Work task: Locate and copy each line in the data that contains the word "substitutional".

** Opening Material provided block **

crystal, symmetry, system, functional, remark, result
monoclinic hafnium oxide, -, "hydrogen interstitial defect (H_i), net spin 1 μB at charge 0 and 0 μB at charge -1", DD-r2SCAN, one charge is never the lowest (negative U); the host also self-traps holes; such values missed their lab check, emission width at 0 K (hole capture at charge -1) 0.57 eV
hydrolysis of the Si–N bond in the SiCN cluster model Si(NH2)3-NHCH3 by H2O in aqueous solution, -, "3 further explicit waters, in pure water, associative path", DLPNO-CCSD(T)/CBS//B3LYP-D4 plus ωB97M-V/SMD solvation, this method missed its lab check; the change with temperature is unreliable; ωB97M-V's Si-N barriers are far below those from measured etch rates, "log10 of the Eyring rate per bond in s⁻¹ (80 °C, in pure water) 1.1; log10 of the Eyring rate per bond in s⁻¹ (160 °C, in pure water) 1.8"
amorphous SiO2 with 4.1 OH/nm², -, "reaction O-H* + RuCp2 → O-Ru(C5H5)* + CpH (RuCp2 = bis(cyclopentadienyl)ruthenium) at a full inhibitor layer of trimethoxy(propyl)silane (bound by Si(nPr)(OMe)3 + H* → SiC5H13O2* + CH4O; 2.8 per nm²), 1.45 nm² cell", ωB97M-V//r2SCAN+rVV10, "not checked against measurements; from a constrained structure, not a true saddle; one patch of a glass that a learned potential made; the slab has a lower form", "transition-state energy (relative to the separated reactants) 5.01 eV; activation barrier (from the adsorbed state) 5.58 eV; shift of the transition-state energy by the inhibitor (inhibited less uninhibited surface, each at its best site) 4.20 eV"
m-zirconia, -, "missing zirconium atom (v_Zr), net spin 0 μB at charge 0 and 1 μB at charge -1", hybrid DFT (HSE06), -, transition level above valence band (0/-1) 1.99 eV; transition level below conduction band (0/-1) 3.30 eV
amorphous InGaZnO4 (cooled at 270 K/ps), -, "O atom (bonded to 3 In and 1 Zn; 3.91 Å from the defect) at an O vacancy holding two H (charge 0; as two H on metals; the missing O was bonded to 2 Ga and 1 Zn; nearest metals Zn at 1.8 Å, Ga at 2.0 Å, Ga at 2.2 Å, In at 3.6 Å and Zn at 3.7 Å)", HSE06 on r2SCAN geometries, such values missed their lab check; a learned potential made the glass; includes a lasting rearrangement of the glass, quadrupole coupling C_Q of ¹⁷O -2.29 MHz
β-silicon nitride, -, substitutional lanthanum on the silicon site (La_Si), DFT (r2SCAN), -, Bader charge of the La atom (defect charge 0) 1.94 e; Bader charge of the La atom (defect charge -1) 1.93 e
"bare Mo(110) following fluorine adsorption, 14.3 × 10¹⁴ cm⁻² F added", -, "reaction F(g) → F(surface), 0.84 nm² cell", RPBE//r2SCAN+rVV10, r2SCAN+rVV10 missed its lab check, mean reaction energy (from zero up to this coverage) -4.51 eV
AlH2I adsorbed on the (110) facet of Al3Ta with Al as the terminating layer, -, -, r2SCAN+rVV10//rev-vdW-DF2, the same calculation in rev-vdW-DF2 missed its lab check, "adsorption energy (negative if bound) -2.53 eV; formation energy (against Al(s), HI(g) and H2(g)) -2.52 eV"
otherwise H-covered Si(110), -, "reaction SnH3* → SnH* + H2(g) (elimination from an adsorbed fragment; the group's H leaves with one of its own H atoms) at two bonded surface atoms (Si-SnH3 and Si-H), 1.25 nm² cell", ωB97M-V//r2SCAN+rVV10, not checked against measurements; a higher saddle may lie on the way; the surface rearranged as it relaxed, activation barrier 1.59 eV; reverse barrier (from the adsorbed products) 1.04 eV
ordered In0.75Al0.25As, "P-43m, No. 215", "substitutional molybdenum on the indium site (Mo_In), an ordered alloy", r2SCAN+rVV10, -, "distance from the Mo atom to its nearest neighbour, As (charge +1) 2.49 Å; displacement of the Mo atom from the lattice site (charge +1) 0.01 Å"
the aqueous cleavage of the Si-O bond of Si(OH)2F-OSi(OH)3 (a cluster model of SiO2) by H3PO4, -, "3 further explicit waters, etchant at 1 mol/L, associative path", r2SCAN-D4/SMD//B3LYP-D4, this method missed its lab check, "Gibbs energy barrier at 25 °C (largest rise from the reactants or any minimum reached first) 46.5 kJ/mol; log10 of the Eyring rate per bond in s⁻¹ (25 °C, 1 mol/L of etchant) 4.7"
gaseous SiMe2Cl⁺, -, "singlet, cation of: chlorodimethylsilicon", ωB97X-D3(BJ), -, zero-point energy 2.046 eV
(001) surface of CuCl2, -, "reaction Cu(THF)2* + 2 Cl* → Cu vacancy + CuCl2(THF)2(g) at a top Cu atom (originally bonded to 4 Cl), 1.67 nm² cell", r2SCAN+rVV10, not checked against measurements; a lower magnetic state may exist; a state may be metastable, desorption energy of the etch product 2.38 eV
Si–Cl cleavage reaction of SiCl(OH)2-Cl with HF2⁻ in water, -, "3 further explicit waters, etchant at 1 mol/L, associative path", ωB97M-V/SMD//B3LYP-D4, this method missed its lab check, gas-phase electronic part of the Gibbs energy barrier at 25 °C -101.2 kJ/mol; continuum solvation part of the Gibbs energy barrier at 25 °C 66.7 kJ/mol; zero-point part of the Gibbs energy barrier at 25 °C 11.3 kJ/mol; thermal enthalpy part of the Gibbs energy barrier at 25 °C -1.7 kJ/mol; entropic (-TΔS) part of the Gibbs energy barrier at 25 °C 56.3 kJ/mol
"Mo2N(001) slab (β phase, Mo/N termination) with Mo(NH2)(HF)F3 adsorbed", -, -, optB88-vdW//rev-vdW-DF2, the same calculation in rev-vdW-DF2 missed its lab check, "formation energy (against Mo(s), HF(g), NH3(g) and H2(g)) -5.80 eV"
Nb2O5 (amorphous), -, "reaction Nb-O + H2O → Nb-OH + H-O of one molecule with one Nb-O bond, at one 1.86 Å bond picked for a low transition state and for a low product, with the attacked Nb bonded to 5 O, and the leaving O to 2 Nb at an angle of 110° to the bond", r2SCAN on r2SCAN+rVV10 geometries, not checked against measurements; a learned potential made the glass; other bonds change too; the search is unsure in glasses with a metal; counted from a lower form of the glass, energy of the molecule beside the bond before it reacts (relative to the free gas and the empty glass) -0.86 eV
Os, P63/mmc, "free-standing 0.95 nm diameter [10-10] nanowire, 24 atoms per repeat, 300 K, current along the wire", PBEsol on rescaled r2SCAN geometries, not checked against measurements; functionals differ widely on its moments, ballistic conductance 6.82 G₀; ballistic conductance per cross-sectional area 0.749 ×10¹⁵ S/m²; ratio to the bulk's ballistic conductance per area 0.659; ratio to the bulk's conductivity (at the same constant relaxation time) 0.191; share of the ballistic conductance in the majority spin channel 49 %
"SiH3(NiPr2)/Ru(0001), clean surface", -, "coverage 0.99 per nm², intact", r2SCAN+rVV10, "at best metastable, as a reacted form is lower in r2SCAN+rVV10", deformation energy of the surface 0.02 eV; deformation energy of the adsorbate 0.24 eV; interaction energy of the deformed adsorbate and surface -1.32 eV; nonlocal dispersion term of the adsorption energy -0.73 eV
amorphous Al2O3 with 7.2 OH/nm², -, "reaction O-H* + InMe3 → O-InMe2* + CH4 (InMe3 = trimethylindium), 1.11 nm² cell, gas at 10 Pa", transition-state theory on optB88-vdW//r2SCAN+rVV10, not checked against measurements; one patch of a glass that a learned potential made; the slab has a lower form; with estimated vibrations, Arrhenius activation energy of desorption of the gaseous product (250 °C) 0.25 eV; log10 of the rate constant of desorption of the gaseous product in s⁻¹ (250 °C) 12.3
Ga vacancy decorated with 3 H near the a-Al2O3/a-InGaZnO4 heterointerface, -, 0.4 Å into the amorphous InGaZnO4 from interface 1, hybrid DFT (HSE06), one site in one model; shallow levels aren't counted; includes a wider rearrangement of the stack, stable charge with the Fermi level at the VBM of amorphous InGaZnO4 4 e; stable charge with the Fermi level at the CBM of amorphous InGaZnO4 0.00 e
the reaction O2* → 2 O* on Si-terminated NbSi2(10-12), -, -, harmonic transition-state theory on optB88-vdW//rev-vdW-DF2, "the same calculation in rev-vdW-DF2 missed its lab check on barriers; it probably has a faster way to split; no saddle, as the path falls straight to the products", log10 of the forward rate constant in s⁻¹ (200 °C) 13.0; log10 of the forward rate constant in s⁻¹ (300 °C) 13.1; log10 of the forward rate constant in s⁻¹ (400 °C) 13.1; log10 of the reaction probability per collision from the gas (300 °C) 0.0
GaF3(01-12) at its fivefold site, -, "reaction Ga(Me2amd)* + F* + H(Me2amd)(g) → Ga(Me2amd)2* + HF(g) (Me2amd = N,N'-dimethylacetamidinate) at a top Ga atom (originally bonded to 5 F), 2.01 nm² cell", r2SCAN+rVV10, not checked against measurements; a state may be metastable, reaction energy of the ligand's uptake 0.80 eV
Ti(CH3CH(CH2)CH3)F3* → TiF3* + CH3CH(CH2)CH3* on the Al-terminated γ-TiAl(110) surface, -, -, optB88-vdW//rev-vdW-DF2, the same calculation in rev-vdW-DF2 missed its lab check, activation barrier from the adsorbed reactant 0.99 eV
dissociative ionization of gaseous CrO(OH) to CrO⁺ + OH + 2e⁻ by electron impact, -, -, B2GP-PLYP-D3(BJ)//ωB97X-D3(BJ), not checked against measurements; spin-contaminated, thermochemical threshold energy at 0 K 13.23 eV
"ZrO2:Al (Pca2₁, 6.25% cation-site substitution, 1.56% of O sites vacant for charge balance)", -, "(001) film at +1% biaxial strain, one quasi-random Zr30Al2O63 cell", DFT-PBEsol, not checked against measurements, lattice constant a 5.293 Å; lattice constant b 5.084 Å; lattice constant c 5.029 Å
gaseous HfEtCl, -, name: chloro(ethyl)hafnium, binary-encounter-Bethe (BEB) theory on Hartree-Fock orbitals with an ωB97M-V threshold, not checked against measurements; Hartree-Fock's electronic state may differ from DFT's; the spin-orbit correction may lower a closed shell slightly too much, peak total electron-impact ionization cross section 14.0 Å²; electron energy at the peak of the ionization cross section 64 eV
"amorphous multicomponent oxide with In, Ga and Zn cations in a mole ratio of 5:1:6", -, "O atom (bonded to 3 In and 1 Zn; to 3 In without the defect; 3.36 Å from the defect) at an O vacancy holding one H (charge -1; as H on metal; the missing O was bonded to 4 In; nearest metals In at 1.7 Å, In at 2.2 Å, In at 2.3 Å, In at 2.6 Å and In at 3.7 Å)", DFT (r2SCAN), "not checked against measurements; a learned potential made the glass; it may ionize in a larger cell; metals trap two of the electrons, and in HSE06 such forms are almost never as stable as charge +1; without the cell's charged background, about 0.2 eV higher per unit of positive charge; with the core hole its sign may differ", initial-state O 1s binding-energy shift (relative to its element's mean in the defect-free film) -0.39 eV; initial-state O 1s binding-energy shift (relative to the same atom without the defect) -0.02 eV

** Closing Material provided block **

Answer for the task:
β-silicon nitride, -, substitutional lanthanum on the silicon site (La_Si), DFT (r2SCAN), -, Bader charge of the La atom (defect charge 0) 1.94 e; Bader charge of the La atom (defect charge -1) 1.93 e
ordered In0.75Al0.25As, "P-43m, No. 215", "substitutional molybdenum on the indium site (Mo_In), an ordered alloy", r2SCAN+rVV10, -, "distance from the Mo atom to its nearest neighbour, As (charge +1) 2.49 Å; displacement of the Mo atom from the lattice site (charge +1) 0.01 Å"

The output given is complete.